The problem:
Each record below should appear again exactly as written.

*** Opening Recorded data ***

Formula & Space group & Method & Remark & ΔH$_{f}$ [eV per atom] & experiment \\
\hline
tetragonal SrGaAlS$_{4}$ & No. 125 & HSE06 & - & -1.4 & - \\
tetragonal CaMgAu$_{2}$Al & No. 119 & BEEF-vdW & - & -0.6 & - \\
orthorhombic potassium aluminate & No. 33 & PBEsol & - & -2.6 & KAlO2 (Pbca): formation enthalpy = -1141 kJ/mol (298 K) \\
NbZr3Ti2N6 & P-3m1 & PBEsol & - & -1.8 & - \\
orthorhombic Mg$_{2}$Ru$_{3}$In & No. 65 & WC & - & 0.2 & - \\
monoclinic Ca$_{2}$ZnO$_{2}$Br$_{2}$ & No. 12 & MACE-MPA-0 (machine-learned potential) & - & -2.3 & - \\
monoclinic Lu$_{2}$ScZrP$_{4}$ & No. 10 & revTPSS & doubtful: it includes the strain energy of another functional's geometry & -1.7 & - \\
SrCa2S3 & P-3m1 & PBEsol & - & -2.2 & - \\
Y4MoAl3 & I4/mmm & OFR2 & - & -0.3 & - \\
triclinic CdSc$_{2}$SeTe$_{3}$ & No. 1 & PBEsol & - & -0.8 & - \\
BeHg2Te3 & Cmc21 & LAK & doubtful: it includes the strain energy of another functional's geometry & -0.1 & - \\
tetragonal In$_{3}$PTe$_{2}$ & No. 139 & WC & doubtful: it includes the strain energy of another functional's geometry & -0.2 & - \\
tetragonal SrMgIn$_{3}$ & No. 119 & HSE06 & doubtful: it includes the strain energy of another functional's geometry & -0.4 & - \\
tetragonal AgZrZn$_{2}$ & No. 123 & SOGGA & - & -0.2 & - \\
monoclinic Zr$_{2}$NiGe & No. 11 & vdW-DF-C09 & doubtful: it includes the strain energy of another functional's geometry & -0.7 & - \\
monoclinic K$_{2}$HgPbO$_{4}$ & No. 10 & PBEsol & - & -1.1 & - \\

| Crystal | Space group | System | Method | Remark | Result |
|---|---|---|---|---|---|
| MnHfAs2O8 | I-4m2 | neutral As vacancy (site 2 of 2), 36-atom cell | GGA-PBEsol | not the ground state | net spin magnetisation per cell 10 μB; largest on-site spin moment 4.220 μB |
| TaVGe | Pnma | (010) surface, 3.4 Å film | HISS | doubtful: it includes the strain energy of another functional's geometry | E_surf 2.78 J m-2 |
| Ba2Pd4SbBi3 | C222 | Pb substituting for Bi (4-fold site), 1 in 9 | r2SCAN+SOC | - | near-Fermi-level density of states (DOS, window half-width ≈ 0.4 eV) 0.514 states/eV per atom |
| NaK2I3 | Immm | point defect Va_Na^{0}, 30-atom cell, chemical potentials of the pure elements | r²SCAN | - | formation energy 4.09 eV |
| Bi8Ag3Ca4 | P-4m2 | point defect Va_Ag^{0} (site 3 of 3), 30-atom cell, chemical potentials of the pure elements | GGA-PBEsol | - | formation energy 0.39 eV |
| ZnRh2Nb | I4/mmm | - | GGA-PBEsol | - | Θ_D (elastic) 385.1 K |
| Hf3Sb | P1 | Bi substituting for Sb, 1 in 8 | PET-OMat-S (machine-learned potential) | - | substitution energy E_sub 1.18 eV |
| TiCu5In2 | P4/mmm | neutral Cu-on-In antisite (14-fold site), 32-atom cell, from the pure elements | GGA-PBEsol | - | formation energy 0.39 eV |
| Ni5Rh2Cr | Pbam | - | r2SCAN+rVV10 | - | near-Fermi-level density of states (DOS, window half-width ≈ 0.4 eV) 1.393 states/eV per atom |
| ordered Mg0.2Zn0.8Sc | P4/mmm | point defect Ti_Sc (site 3 of 3), on 1 of 20 sublattice sites | r²SCAN | - | substitution energy E_sub 0.50 eV |
| Al3Sc2La | P4/mmm | - | r²SCAN | - | average volume per atom 21.9 Å^3/atom |
| ordered Sc0.4In0.4Ga0.2N | Immm | - | GGA-PBEsol | - | average volume per atom 11.4 Å^3/atom |
| Pt4AgZn5 | P4/mmm | (110) surface, 8.0 Å film | PET-OMAD-S (machine-learned potential) | - | E_surf 1.56 J m-2 |
| OsPuB4 (010) surface | Cmmm | slab thickness = 4.7 Å | LDA | not the ground state | near-Fermi-level density of states (DOS, window half-width ≈ 0.2 eV) 1.449 states/eV per atom; spin polarization near the Fermi level 74.21 %; largest on-site spin moment 4.213 μB |
| InFeTa2O8 | Cm | - | GGA-PBEsol | - | net magnetization 0.42 Bohr magnetons per atom |
| Ag3Pd13 | Amm2 | point defect Au_Pd (site 5 of 7), on 1 of 26 sublattice sites | HSE | doubtful: it includes the strain energy of another functional's geometry | substitution energy E_sub -0.23 eV |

*** Closing Recorded data ***

Task response:
Formula & Space group & Method & Remark & ΔH$_{f}$ [eV per atom] & experiment \\
\hline
tetragonal SrGaAlS$_{4}$ & No. 125 & HSE06 & - & -1.4 & - \\
tetragonal CaMgAu$_{2}$Al & No. 119 & BEEF-vdW & - & -0.6 & - \\
orthorhombic potassium aluminate & No. 33 & PBEsol & - & -2.6 & KAlO2 (Pbca): formation enthalpy = -1141 kJ/mol (298 K) \\
NbZr3Ti2N6 & P-3m1 & PBEsol & - & -1.8 & - \\
orthorhombic Mg$_{2}$Ru$_{3}$In & No. 65 & WC & - & 0.2 & - \\
monoclinic Ca$_{2}$ZnO$_{2}$Br$_{2}$ & No. 12 & MACE-MPA-0 (machine-learned potential) & - & -2.3 & - \\
monoclinic Lu$_{2}$ScZrP$_{4}$ & No. 10 & revTPSS & doubtful: it includes the strain energy of another functional's geometry & -1.7 & - \\
SrCa2S3 & P-3m1 & PBEsol & - & -2.2 & - \\
Y4MoAl3 & I4/mmm & OFR2 & - & -0.3 & - \\
triclinic CdSc$_{2}$SeTe$_{3}$ & No. 1 & PBEsol & - & -0.8 & - \\
BeHg2Te3 & Cmc21 & LAK & doubtful: it includes the strain energy of another functional's geometry & -0.1 & - \\
tetragonal In$_{3}$PTe$_{2}$ & No. 139 & WC & doubtful: it includes the strain energy of another functional's geometry & -0.2 & - \\
tetragonal SrMgIn$_{3}$ & No. 119 & HSE06 & doubtful: it includes the strain energy of another functional's geometry & -0.4 & - \\
tetragonal AgZrZn$_{2}$ & No. 123 & SOGGA & - & -0.2 & - \\
monoclinic Zr$_{2}$NiGe & No. 11 & vdW-DF-C09 & doubtful: it includes the strain energy of another functional's geometry & -0.7 & - \\
monoclinic K$_{2}$HgPbO$_{4}$ & No. 10 & PBEsol & - & -1.1 & - \\

| Crystal | Space group | System | Method | Remark | Result |
|---|---|---|---|---|---|
| MnHfAs2O8 | I-4m2 | neutral As vacancy (site 2 of 2), 36-atom cell | GGA-PBEsol | not the ground state | net spin magnetisation per cell 10 μB; largest on-site spin moment 4.220 μB |
| TaVGe | Pnma | (010) surface, 3.4 Å film | HISS | doubtful: it includes the strain energy of another functional's geometry | E_surf 2.78 J m-2 |
| Ba2Pd4SbBi3 | C222 | Pb substituting for Bi (4-fold site), 1 in 9 | r2SCAN+SOC | - | near-Fermi-level density of states (DOS, window half-width ≈ 0.4 eV) 0.514 states/eV per atom |
| NaK2I3 | Immm | point defect Va_Na^{0}, 30-atom cell, chemical potentials of the pure elements | r²SCAN | - | formation energy 4.09 eV |
| Bi8Ag3Ca4 | P-4m2 | point defect Va_Ag^{0} (site 3 of 3), 30-atom cell, chemical potentials of the pure elements | GGA-PBEsol | - | formation energy 0.39 eV |
| ZnRh2Nb | I4/mmm | - | GGA-PBEsol | - | Θ_D (elastic) 385.1 K |
| Hf3Sb | P1 | Bi substituting for Sb, 1 in 8 | PET-OMat-S (machine-learned potential) | - | substitution energy E_sub 1.18 eV |
| TiCu5In2 | P4/mmm | neutral Cu-on-In antisite (14-fold site), 32-atom cell, from the pure elements | GGA-PBEsol | - | formation energy 0.39 eV |
| Ni5Rh2Cr | Pbam | - | r2SCAN+rVV10 | - | near-Fermi-level density of states (DOS, window half-width ≈ 0.4 eV) 1.393 states/eV per atom |
| ordered Mg0.2Zn0.8Sc | P4/mmm | point defect Ti_Sc (site 3 of 3), on 1 of 20 sublattice sites | r²SCAN | - | substitution energy E_sub 0.50 eV |
| Al3Sc2La | P4/mmm | - | r²SCAN | - | average volume per atom 21.9 Å^3/atom |
| ordered Sc0.4In0.4Ga0.2N | Immm | - | GGA-PBEsol | - | average volume per atom 11.4 Å^3/atom |
| Pt4AgZn5 | P4/mmm | (110) surface, 8.0 Å film | PET-OMAD-S (machine-learned potential) | - | E_surf 1.56 J m-2 |
| OsPuB4 (010) surface | Cmmm | slab thickness = 4.7 Å | LDA | not the ground state | near-Fermi-level density of states (DOS, window half-width ≈ 0.2 eV) 1.449 states/eV per atom; spin polarization near the Fermi level 74.21 %; largest on-site spin moment 4.213 μB |
| InFeTa2O8 | Cm | - | GGA-PBEsol | - | net magnetization 0.42 Bohr magnetons per atom |
| Ag3Pd13 | Amm2 | point defect Au_Pd (site 5 of 7), on 1 of 26 sublattice sites | HSE | doubtful: it includes the strain energy of another functional's geometry | substitution energy E_sub -0.23 eV |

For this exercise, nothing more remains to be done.